Goal of the exercise — Look through the entries that follow and return each line that has the string "trigonal".

Supplied material —
DFT results

PET-OMat-S (machine-learned potential) run on tetragonal PbCs₂GeI₂Br₄ (space group I4/mmm, no. 139) finished: highest Γ-point phonon frequency of the simulation cell = 148.3 1/cm
r²SCAN run on cubic SrH₂ (strontium hydride) (space group Fm3̄m, no. 225) finished: highest Γ-point phonon frequency of the simulation cell = 1037 1/cm
Stillinger-Weber (force field) run on WSeS, freestanding sheet finished: highest Γ-point phonon frequency of the simulation cell = 475.1 1/cm
MACE-MPA-0+D3(BJ) (machine-learned potential) run on Bi₂Sb₂Se₂STe₃, freestanding sheet finished: highest Γ-point phonon frequency of the simulation cell = 240.2 1/cm, E_mix (reference: Bi₂Sb₂Se₃Te₃ and Bi₂Sb₂S₃Te₃ sheets of the same type) = -1.606 meV atom⁻¹
AM05 run on ZnCd3O4 (space group P-43m) finished: highest Γ-point phonon frequency of the simulation cell = 516.0 1/cm, enthalpy of mixing ΔH_mix from the F4̄3m end members ZnO and CdO = 14.92 meV atom⁻¹
PBEsol run on orthorhombic Pb₂Sn₂SSe₂Te (space group Pmmm, no. 47) finished: highest Γ-point phonon frequency of the simulation cell = 190.0 1/cm
PET-MAD-S 1.6 (machine-learned potential) run on orthorhombic GaInAsSb (space group Pmm2, no. 25) finished: highest Γ-point phonon frequency of the simulation cell = 226.4 1/cm, enthalpy of mixing ΔH_mix from the P4̄m2 end members In₂AsSb and Ga₂AsSb = 18.82 meV atom⁻¹
PET-OMAD-S (machine-learned potential) run on rhombohedral KCsGe₂I₆ (space group R3m, no. 160) finished: highest Γ-point phonon frequency of the simulation cell = 162.2 1/cm
PET-OMat-S (machine-learned potential) run on orthorhombic Si₃Ge₂C₃ (space group Cmm2, no. 35) finished: highest Γ-point phonon frequency of the simulation cell = 674.7 1/cm, enthalpy of mixing ΔH_mix from the P4̄3m end members Si₅C₃ and Ge₅C₃ = 25.56 meV atom⁻¹
PET-OMat-S+D3(BJ) (machine-learned potential) run on tetragonal SrCsICl₂ (space group P4mm, no. 99) finished: highest Γ-point phonon frequency of the simulation cell = 227.7 1/cm
PET-MAD-S 1.6 (machine-learned potential) run on Zr2TiSe6, sheet finished: highest Γ-point phonon frequency of the simulation cell = 273.2 1/cm
PBE run on tetragonal Cd₂TeS (space group P4̄m2, no. 115) finished: highest Γ-point phonon frequency of the simulation cell = 235.4 1/cm, enthalpy of mixing ΔH_mix from the F4̄3m end members CdTe and CdS = 37.70 meV atom⁻¹
r²SCAN run on orthorhombic SnRbCsClI₅ (space group Imm2, no. 44) finished: highest Γ-point phonon frequency of the simulation cell = 263.3 1/cm
SevenNet-l3i5 (machine-learned potential) run on trigonal SnSiO₄ (space group P321, no. 150) finished: highest Γ-point phonon frequency of the simulation cell = 1139 1/cm
MACE-MPA-0 (machine-learned potential) run on orthorhombic Ta₃HfSe₃O₅ (space group Pmm2, no. 25) finished: highest Γ-point phonon frequency of the simulation cell = 641.7 1/cm
MACE-MPA-0 (machine-learned potential) run on rock-salt SrO (space group Fm3̄m, no. 225) finished: highest Γ-point phonon frequency of the simulation cell = 298.6 1/cm
MACE-MPA-0 (machine-learned potential) run on Al₂ZnO₄ spinel (space group Fd3̄m, no. 227) finished: highest Γ-point phonon frequency of the simulation cell = 720.6 1/cm
PET-OMat-S (machine-learned potential) run on half-Heusler SnPdZr finished: highest Γ-point phonon frequency of the simulation cell = 199.7 1/cm
PBEsol run on ilmenite-type TiMgO₃ finished: highest Γ-point phonon frequency of the simulation cell = 703.4 1/cm
PBE run on cubic BaSrTi₂O₆ (barium strontium titanium oxide) (space group Fm3̄m, no. 225) finished: highest Γ-point phonon frequency of the simulation cell = 749.8 1/cm
PBE run on Cu3TaSe3S (space group R3m) finished: highest Γ-point phonon frequency of the simulation cell = 392.8 1/cm, enthalpy of mixing ΔH_mix from the P4̄3m end members Cu₃TaS₄ and Cu₃TaSe₄ = -2.251 meV atom⁻¹
PET-OMat-S (machine-learned potential) run on In2AlGaP3As (space group Cm) finished: highest Γ-point phonon frequency of the simulation cell = 409.4 1/cm, enthalpy of mixing ΔH_mix from the Cm end members In₂Ga₂P₃As and In₂Al₂P₃As = 2.161 meV atom⁻¹
rigid-ion Morse (force field) run on orthorhombic SnZrGeSiO₈ (space group Imm2, no. 44) finished: highest Γ-point phonon frequency of the simulation cell = 1020 1/cm
PBEsol run on tetragonal Cd₂SeS (space group P4̄m2, no. 115) finished: highest Γ-point phonon frequency of the simulation cell = 270.1 1/cm, enthalpy of mixing ΔH_mix from the F4̄3m end members CdSe and CdS = 5.772 meV atom⁻¹
PBE run on tetragonal CaCdF₄ (calcium cadmium fluoride) (space group P4/mmm, no. 123) finished: highest Γ-point phonon frequency of the simulation cell = 378.0 1/cm
PBE run on orthorhombic InAlPAs (space group I2₁2₁2₁, no. 24) finished: highest Γ-point phonon frequency of the simulation cell = 395.7 1/cm, enthalpy of mixing ΔH_mix from the P4̄m2 end members In₂PAs and Al₂PAs = 2.383 meV atom⁻¹
GFN1-xTB (tight binding) run on cubic Si₃Ge₅ (space group P4̄3m, no. 215) finished: highest Γ-point phonon frequency of the simulation cell = 326.9 1/cm, alloy formation energy referenced to the Fd3̄m phases of germanium and silicon = -48.16 meV atom⁻¹
PBEsol run on cubic MgO (magnesium oxide) (space group Fm3̄m, no. 225) finished: highest Γ-point phonon frequency of the simulation cell = 540.5 1/cm
r²SCAN run on GaAlSeS, freestanding sheet finished: highest Γ-point phonon frequency of the simulation cell = 441.9 1/cm, E_mix (reference: Ga₂SeS and Al₂SeS sheets of the same type) = -34.71 meV atom⁻¹
SevenNet-0 (machine-learned potential) run on trigonal Hg₃Ru₉BC₂ (space group P3̄m1, no. 164) finished: highest Γ-point phonon frequency of the simulation cell = 601.5 1/cm, enthalpy of mixing ΔH_mix from the Pm3̄m end members Ru₃HgC and Ru₃HgB = -21.69 meV atom⁻¹
PBEsol run on rock-salt InN finished: highest Γ-point phonon frequency of the simulation cell = 468.6 1/cm
r²SCAN run on cubic In₃GaSb₄ (indium gallium antimonide) (space group P4̄3m, no. 215) finished: highest Γ-point phonon frequency of the simulation cell = 191.6 1/cm, enthalpy of mixing ΔH_mix from the F4̄3m end members InSb and GaSb = 12.55 meV atom⁻¹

Output of the task —
SevenNet-l3i5 (machine-learned potential) run on trigonal SnSiO₄ (space group P321, no. 150) finished: highest Γ-point phonon frequency of the simulation cell = 1139 1/cm
SevenNet-0 (machine-learned potential) run on trigonal Hg₃Ru₉BC₂ (space group P3̄m1, no. 164) finished: highest Γ-point phonon frequency of the simulation cell = 601.5 1/cm, enthalpy of mixing ΔH_mix from the Pm3̄m end members Ru₃HgC and Ru₃HgB = -21.69 meV atom⁻¹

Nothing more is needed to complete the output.